AIM OF THE TASK: Nothing in the data may be altered; restate all of it exactly.

TASK MATERIAL:
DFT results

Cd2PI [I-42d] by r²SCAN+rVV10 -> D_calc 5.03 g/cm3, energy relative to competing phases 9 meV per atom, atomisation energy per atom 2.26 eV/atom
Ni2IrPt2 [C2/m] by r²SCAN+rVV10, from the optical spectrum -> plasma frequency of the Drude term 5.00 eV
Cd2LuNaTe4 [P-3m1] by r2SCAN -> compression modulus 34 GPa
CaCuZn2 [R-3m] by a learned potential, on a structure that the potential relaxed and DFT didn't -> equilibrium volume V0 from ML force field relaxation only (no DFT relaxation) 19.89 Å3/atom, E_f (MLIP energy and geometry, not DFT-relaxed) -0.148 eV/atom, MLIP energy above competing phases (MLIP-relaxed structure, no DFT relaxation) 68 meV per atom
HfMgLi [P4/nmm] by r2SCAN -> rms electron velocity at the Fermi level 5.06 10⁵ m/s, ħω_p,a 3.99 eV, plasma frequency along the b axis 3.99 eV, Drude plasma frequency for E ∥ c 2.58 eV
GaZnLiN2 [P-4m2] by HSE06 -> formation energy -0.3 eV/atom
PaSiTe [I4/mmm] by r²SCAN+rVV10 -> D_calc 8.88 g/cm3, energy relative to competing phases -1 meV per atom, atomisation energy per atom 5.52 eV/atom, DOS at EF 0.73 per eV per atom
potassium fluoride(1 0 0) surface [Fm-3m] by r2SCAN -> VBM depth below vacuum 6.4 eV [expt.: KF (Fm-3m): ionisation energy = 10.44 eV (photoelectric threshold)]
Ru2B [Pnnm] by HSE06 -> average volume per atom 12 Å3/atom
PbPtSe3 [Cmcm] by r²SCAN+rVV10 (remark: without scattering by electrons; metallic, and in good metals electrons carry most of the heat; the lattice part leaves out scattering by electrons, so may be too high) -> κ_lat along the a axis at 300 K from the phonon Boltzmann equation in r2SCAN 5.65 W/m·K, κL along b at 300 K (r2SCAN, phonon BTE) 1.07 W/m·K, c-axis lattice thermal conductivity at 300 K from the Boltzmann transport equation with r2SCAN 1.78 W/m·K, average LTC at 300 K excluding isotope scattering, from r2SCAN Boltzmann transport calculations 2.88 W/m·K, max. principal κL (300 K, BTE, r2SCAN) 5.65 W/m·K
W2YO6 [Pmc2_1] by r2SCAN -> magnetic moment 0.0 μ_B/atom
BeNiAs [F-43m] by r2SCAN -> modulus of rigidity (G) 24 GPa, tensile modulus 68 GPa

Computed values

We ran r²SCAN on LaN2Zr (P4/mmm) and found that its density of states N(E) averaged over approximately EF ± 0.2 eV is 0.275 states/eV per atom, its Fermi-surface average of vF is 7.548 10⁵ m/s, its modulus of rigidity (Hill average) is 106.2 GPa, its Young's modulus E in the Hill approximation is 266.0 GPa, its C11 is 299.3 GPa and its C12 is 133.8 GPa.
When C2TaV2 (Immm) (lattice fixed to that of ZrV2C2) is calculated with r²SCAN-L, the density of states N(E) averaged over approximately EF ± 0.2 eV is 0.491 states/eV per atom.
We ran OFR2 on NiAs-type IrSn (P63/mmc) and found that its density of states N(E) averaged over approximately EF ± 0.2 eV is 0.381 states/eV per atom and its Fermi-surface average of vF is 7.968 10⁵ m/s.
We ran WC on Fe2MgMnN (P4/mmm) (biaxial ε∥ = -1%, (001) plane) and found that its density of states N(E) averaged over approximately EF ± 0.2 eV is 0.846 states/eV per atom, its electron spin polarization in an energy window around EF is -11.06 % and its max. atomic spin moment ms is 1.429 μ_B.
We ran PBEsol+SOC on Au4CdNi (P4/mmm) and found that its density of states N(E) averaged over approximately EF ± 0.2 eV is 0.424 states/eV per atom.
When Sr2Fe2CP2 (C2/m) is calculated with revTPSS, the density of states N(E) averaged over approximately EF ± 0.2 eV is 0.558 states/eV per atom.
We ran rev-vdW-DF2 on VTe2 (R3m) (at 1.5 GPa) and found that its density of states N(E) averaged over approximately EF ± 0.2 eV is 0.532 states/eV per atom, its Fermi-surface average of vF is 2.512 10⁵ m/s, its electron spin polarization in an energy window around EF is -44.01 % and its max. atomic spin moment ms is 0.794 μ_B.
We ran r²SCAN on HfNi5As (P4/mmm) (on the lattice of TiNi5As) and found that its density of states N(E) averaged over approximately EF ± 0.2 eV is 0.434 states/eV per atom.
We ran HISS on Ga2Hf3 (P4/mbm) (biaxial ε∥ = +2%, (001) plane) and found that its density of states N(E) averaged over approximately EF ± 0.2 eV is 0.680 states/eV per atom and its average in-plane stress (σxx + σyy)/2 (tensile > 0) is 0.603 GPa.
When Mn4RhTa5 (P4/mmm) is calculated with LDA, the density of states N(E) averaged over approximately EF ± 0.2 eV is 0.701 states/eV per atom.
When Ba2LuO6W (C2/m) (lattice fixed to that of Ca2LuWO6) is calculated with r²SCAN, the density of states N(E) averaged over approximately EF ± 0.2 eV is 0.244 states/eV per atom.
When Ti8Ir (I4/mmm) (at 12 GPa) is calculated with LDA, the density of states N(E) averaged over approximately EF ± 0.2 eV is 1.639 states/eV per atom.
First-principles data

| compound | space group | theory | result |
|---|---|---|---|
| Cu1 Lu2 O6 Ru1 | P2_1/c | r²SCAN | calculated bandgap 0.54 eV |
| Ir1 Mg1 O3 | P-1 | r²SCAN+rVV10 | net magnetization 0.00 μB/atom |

REPLY TO THE TASK:
DFT results

Cd2PI [I-42d] by r²SCAN+rVV10 -> D_calc 5.03 g/cm3, energy relative to competing phases 9 meV per atom, atomisation energy per atom 2.26 eV/atom
Ni2IrPt2 [C2/m] by r²SCAN+rVV10, from the optical spectrum -> plasma frequency of the Drude term 5.00 eV
Cd2LuNaTe4 [P-3m1] by r2SCAN -> compression modulus 34 GPa
CaCuZn2 [R-3m] by a learned potential, on a structure that the potential relaxed and DFT didn't -> equilibrium volume V0 from ML force field relaxation only (no DFT relaxation) 19.89 Å3/atom, E_f (MLIP energy and geometry, not DFT-relaxed) -0.148 eV/atom, MLIP energy above competing phases (MLIP-relaxed structure, no DFT relaxation) 68 meV per atom
HfMgLi [P4/nmm] by r2SCAN -> rms electron velocity at the Fermi level 5.06 10⁵ m/s, ħω_p,a 3.99 eV, plasma frequency along the b axis 3.99 eV, Drude plasma frequency for E ∥ c 2.58 eV
GaZnLiN2 [P-4m2] by HSE06 -> formation energy -0.3 eV/atom
PaSiTe [I4/mmm] by r²SCAN+rVV10 -> D_calc 8.88 g/cm3, energy relative to competing phases -1 meV per atom, atomisation energy per atom 5.52 eV/atom, DOS at EF 0.73 per eV per atom
potassium fluoride(1 0 0) surface [Fm-3m] by r2SCAN -> VBM depth below vacuum 6.4 eV [expt.: KF (Fm-3m): ionisation energy = 10.44 eV (photoelectric threshold)]
Ru2B [Pnnm] by HSE06 -> average volume per atom 12 Å3/atom
PbPtSe3 [Cmcm] by r²SCAN+rVV10 (remark: without scattering by electrons; metallic, and in good metals electrons carry most of the heat; the lattice part leaves out scattering by electrons, so may be too high) -> κ_lat along the a axis at 300 K from the phonon Boltzmann equation in r2SCAN 5.65 W/m·K, κL along b at 300 K (r2SCAN, phonon BTE) 1.07 W/m·K, c-axis lattice thermal conductivity at 300 K from the Boltzmann transport equation with r2SCAN 1.78 W/m·K, average LTC at 300 K excluding isotope scattering, from r2SCAN Boltzmann transport calculations 2.88 W/m·K, max. principal κL (300 K, BTE, r2SCAN) 5.65 W/m·K
W2YO6 [Pmc2_1] by r2SCAN -> magnetic moment 0.0 μ_B/atom
BeNiAs [F-43m] by r2SCAN -> modulus of rigidity (G) 24 GPa, tensile modulus 68 GPa

Computed values

We ran r²SCAN on LaN2Zr (P4/mmm) and found that its density of states N(E) averaged over approximately EF ± 0.2 eV is 0.275 states/eV per atom, its Fermi-surface average of vF is 7.548 10⁵ m/s, its modulus of rigidity (Hill average) is 106.2 GPa, its Young's modulus E in the Hill approximation is 266.0 GPa, its C11 is 299.3 GPa and its C12 is 133.8 GPa.
When C2TaV2 (Immm) (lattice fixed to that of ZrV2C2) is calculated with r²SCAN-L, the density of states N(E) averaged over approximately EF ± 0.2 eV is 0.491 states/eV per atom.
We ran OFR2 on NiAs-type IrSn (P63/mmc) and found that its density of states N(E) averaged over approximately EF ± 0.2 eV is 0.381 states/eV per atom and its Fermi-surface average of vF is 7.968 10⁵ m/s.
We ran WC on Fe2MgMnN (P4/mmm) (biaxial ε∥ = -1%, (001) plane) and found that its density of states N(E) averaged over approximately EF ± 0.2 eV is 0.846 states/eV per atom, its electron spin polarization in an energy window around EF is -11.06 % and its max. atomic spin moment ms is 1.429 μ_B.
We ran PBEsol+SOC on Au4CdNi (P4/mmm) and found that its density of states N(E) averaged over approximately EF ± 0.2 eV is 0.424 states/eV per atom.
When Sr2Fe2CP2 (C2/m) is calculated with revTPSS, the density of states N(E) averaged over approximately EF ± 0.2 eV is 0.558 states/eV per atom.
We ran rev-vdW-DF2 on VTe2 (R3m) (at 1.5 GPa) and found that its density of states N(E) averaged over approximately EF ± 0.2 eV is 0.532 states/eV per atom, its Fermi-surface average of vF is 2.512 10⁵ m/s, its electron spin polarization in an energy window around EF is -44.01 % and its max. atomic spin moment ms is 0.794 μ_B.
We ran r²SCAN on HfNi5As (P4/mmm) (on the lattice of TiNi5As) and found that its density of states N(E) averaged over approximately EF ± 0.2 eV is 0.434 states/eV per atom.
We ran HISS on Ga2Hf3 (P4/mbm) (biaxial ε∥ = +2%, (001) plane) and found that its density of states N(E) averaged over approximately EF ± 0.2 eV is 0.680 states/eV per atom and its average in-plane stress (σxx + σyy)/2 (tensile > 0) is 0.603 GPa.
When Mn4RhTa5 (P4/mmm) is calculated with LDA, the density of states N(E) averaged over approximately EF ± 0.2 eV is 0.701 states/eV per atom.
When Ba2LuO6W (C2/m) (lattice fixed to that of Ca2LuWO6) is calculated with r²SCAN, the density of states N(E) averaged over approximately EF ± 0.2 eV is 0.244 states/eV per atom.
When Ti8Ir (I4/mmm) (at 12 GPa) is calculated with LDA, the density of states N(E) averaged over approximately EF ± 0.2 eV is 1.639 states/eV per atom.
First-principles data

| compound | space group | theory | result |
|---|---|---|---|
| Cu1 Lu2 O6 Ru1 | P2_1/c | r²SCAN | calculated bandgap 0.54 eV |
| Ir1 Mg1 O3 | P-1 | r²SCAN+rVV10 | net magnetization 0.00 μB/atom |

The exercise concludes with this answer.